What you need to produce from the material below is an exact transcription of the lines from the one with "Sr2AgBi (Fm-3m, #225)" through the one with "Mo2CrTiN4 (P-3m1, #164)", both included, and no other line.
BEGIN RECORDS FOR PROCESSING
Computed values

Sr2AgBi (Fm-3m, #225) / r2SCAN / ρ 6.302 g/cc / mean nearest-neighbour distance 3.479 Å / lattice parameter a 8.035 Å / d_min(Bi–any atom) 3.479 Å
Mo2CrTiN4 (P-3m1, #164) / r2SCAN / ρ 7.641 g/cc / mean nearest-neighbour distance 2.116 Å / lattice parameter a 2.835 Å / lattice parameter c 10.86 Å / mean distance between the titanium site and the 6 closest atoms 2.158 Å
NaCd2InS4 (Pmm2, #25) / PBEsol / ρ 3.975 g/cc / mean nearest-neighbour distance 2.468 Å
La6In2N (Fm-3m) / PBEsol / ρ 6.962 g/cc / mean nearest-neighbour distance 2.714 Å / lattice parameter a 10.09 Å / average La-site bond length (first coordination sphere) 2.469 Å
Ge2W2S3Se5 (P3m1, #156) / r²SCAN+rVV10 / ρ 6.705 g/cc / mean nearest-neighbour distance 2.479 Å / lattice parameter a 3.443 Å / lattice parameter c 24.23 Å / mean distance between the germanium site and the 6 closest atoms 2.484 Å
CrPt2 (Cm, #8) / PBEsol (remark: doubtful) / ρ 17.23 g/cc / mean nearest-neighbour distance 2.614 Å / lattice parameter a 10.01 Å / lattice parameter b 2.767 Å / lattice parameter c 6.383 Å / cell angle beta (conventional cell) 105.4 degrees
Ti3Ru2Al (P4/mmm, #123) / r2SCAN / ρ 6.929 g/cc / mean nearest-neighbour distance 2.655 Å / lattice parameter a 3.109 Å / lattice parameter c 9.242 Å / mean distance between the ruthenium site and the 12 closest atoms 2.799 Å
AgCu2O4 (P2/m, #10) / PBEsol / ρ 5.847 g/cc / mean nearest-neighbour distance 1.872 Å
La2PdZnSb2O2 (P-4m2, #115) / r2SCAN / ρ 7.095 g/cc / mean nearest-neighbour distance 2.546 Å / lattice parameter a 4.105 Å / lattice parameter c 10.07 Å / mean distance between the antimony site and the 4 closest atoms 2.711 Å
In2Ga2NSb3 (R-3m, #166) / r2SCAN / ρ 7.158 g/cc / mean nearest-neighbour distance 2.681 Å / lattice parameter a 3.792 Å / lattice parameter c 41.83 Å / mean distance between the nitrogen site and the 6 closest atoms 2.506 Å
CaPd2Sn2 (I4/mmm) / PBEsol / ρ 7.285 g/cc / mean nearest-neighbour distance 2.795 Å / lattice parameter a 4.559 Å / lattice parameter c 10.76 Å / mean distance between the palladium site and the 4 closest atoms 2.615 Å
Y3PdLi2 (P4/mmm, #123) / r2SCAN / ρ 4.417 g/cc / mean nearest-neighbour distance 3.121 Å / lattice parameter a 3.621 Å / lattice parameter c 11.10 Å / mean distance between the lithium site and the 14 closest atoms 3.407 Å
Tl3ClBr2 (P-3m1, #164) / HSE06 / ρ 6.014 g/cc / mean nearest-neighbour distance 3.323 Å / lattice parameter a 4.721 Å / lattice parameter c 11.56 Å / mean distance between the thallium site and the 6 closest atoms 3.339 Å
CaLa3Pt2Si2 (P1) / r2SCAN / ρ 7.360 g/cc / mean nearest-neighbour distance 2.774 Å / lattice parameter a 7.175 Å / lattice parameter b 7.203 Å / lattice parameter c 8.938 Å
BaSrAl2F10 (Imm2, #44) / r2SCAN / ρ 3.735 g/cc / mean nearest-neighbour distance 1.904 Å / lattice parameter a 5.194 Å / lattice parameter b 11.00 Å / lattice parameter c 7.298 Å / mean distance between the aluminum site and the 4 closest atoms 1.674 Å
copper germanide (Pm-3m, #221) / PBEsol / ρ 8.916 g/cc / mean nearest-neighbour distance 2.588 Å / lattice parameter a 3.660 Å / mean distance between the copper site and the 12 closest atoms 2.588 Å
Rb2CuAuI6 (I4/mmm, #139) / HSE06 / ρ 4.744 g/cc / mean nearest-neighbour distance 2.900 Å / lattice parameter a 8.291 Å / lattice parameter c 12.15 Å / mean distance between the rubidium site and the 12 closest atoms 4.215 Å
TiCoIrAl (P4222, #93) / r2SCAN / ρ 10.02 g/cc / mean nearest-neighbour distance 2.579 Å / lattice parameter a 5.999 Å / lattice parameter c 6.008 Å / mean distance between the iridium site and the 14 closest atoms 2.771 Å
CoNi3Pd4 (R3m, #160) / r2SCAN / ρ 10.47 g/cc / mean nearest-neighbour distance 2.566 Å / lattice parameter a 2.671 Å / lattice parameter c 50.89 Å / mean distance between the palladium site and the 12 closest atoms 2.672 Å
BeHgZn3Se5 (C2, #5), C2 ordered phase, 50% dissimilar pairs / HSE06 / ρ 5.800 g/cc / mean nearest-neighbour distance 2.429 Å / lattice parameter a 5.651 Å / lattice parameter b 28.72 Å / lattice parameter c 5.649 Å / cell angle beta (conventional cell) 90.00 degrees
RuCo3NiAg3 (P1, #1), P1 ordered phase, 47% dissimilar pairs / PBEsol / ρ 10.37 g/cc / mean nearest-neighbour distance 2.470 Å / lattice parameter a 4.901 Å / lattice parameter b 5.254 Å / lattice parameter c 8.833 Å
Mg2Pb2S3Se (Cmm2, #35) / PBEsol / ρ 4.571 g/cc / mean nearest-neighbour distance 2.570 Å / lattice parameter a 8.408 Å / lattice parameter b 8.707 Å / lattice parameter c 6.334 Å / mean distance between the lead site and the 4 closest atoms 2.843 Å
In5As2Sb3 (Immm, #71) / r2SCAN / ρ 6.919 g/cc / mean nearest-neighbour distance 2.904 Å / lattice parameter a 4.149 Å / lattice parameter b 5.936 Å / lattice parameter c 21.23 Å / mean distance between the arsenic site and the 6 closest atoms 2.895 Å
tantalum nitride (P63/mmc, #194) / r2SCAN (remark: doubtful) / ρ 15.20 g/cc / mean nearest-neighbour distance 2.213 Å [measured: TaN (hexagonal, P-62m): density = 14.1 g/cm³ (directly measured, not X-ray density)]
YbPd3B (Pm-3m, #221) / PBEsol / ρ 11.25 g/cc
V5MnNi4 (P4/mmm, #123) / r2SCAN (remark: doubtful) / ρ 7.572 g/cc / mean nearest-neighbour distance 2.516 Å / lattice parameter a 2.516 Å / lattice parameter c 18.85 Å / mean distance between the nickel site and the 8 closest atoms 2.538 Å
Cs2Na2HgSb2 (R-3m, #166) / PBEsol / ρ 4.124 g/cc / mean nearest-neighbour distance 3.148 Å / lattice parameter a 5.692 Å / lattice parameter c 32.54 Å / mean distance between the sodium site and the 12 closest atoms 4.023 Å
PbSn4Se5 (R-3m, #166) / r2SCAN / ρ 6.455 g/cc / mean nearest-neighbour distance 3.018 Å / lattice parameter a 4.278 Å / lattice parameter c 52.44 Å / mean distance between the selenium site and the 6 closest atoms 3.026 Å
WPd4Ag (Pmmm, #47) / r2SCAN / ρ 12.96 g/cc / mean nearest-neighbour distance 2.682 Å / lattice parameter a 2.772 Å / lattice parameter b 3.996 Å / lattice parameter c 8.295 Å / mean distance between the tungsten site and the 12 closest atoms 2.754 Å
AgS2O5 (C2/c) / r²SCAN+D3(BJ) / ρ 3.433 g/cc / mean nearest-neighbour distance 1.595 Å / lattice parameter a 12.42 Å / lattice parameter b 5.530 Å / lattice parameter c 7.570 Å / cell angle beta (conventional cell) 110.4 degrees
L12 PdCu3 (Pm-3m, #221), -2% strain applied along the [001] axis / r2SCAN / ρ 9.955 g/cc / mean nearest-neighbour distance 2.585 Å / minimum distance from Pd to its nearest neighbors 2.585 Å / longest Pd–neighbour distance in the first coordination sphere 2.622 Å / mean transverse strain ε_trans 0.844 %
Ru2Co2Ni3 (Cmmm) / r2SCAN / ρ 9.943 g/cc / mean nearest-neighbour distance 2.406 Å / lattice parameter a 3.857 Å / lattice parameter b 17.21 Å / lattice parameter c 2.495 Å / mean distance between the ruthenium site and the 12 closest atoms 2.592 Å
END RECORDS FOR PROCESSING
SOLUTION FOR THIS TASK –
Sr2AgBi (Fm-3m, #225) / r2SCAN / ρ 6.302 g/cc / mean nearest-neighbour distance 3.479 Å / lattice parameter a 8.035 Å / d_min(Bi–any atom) 3.479 Å
Mo2CrTiN4 (P-3m1, #164) / r2SCAN / ρ 7.641 g/cc / mean nearest-neighbour distance 2.116 Å / lattice parameter a 2.835 Å / lattice parameter c 10.86 Å / mean distance between the titanium site and the 6 closest atoms 2.158 Å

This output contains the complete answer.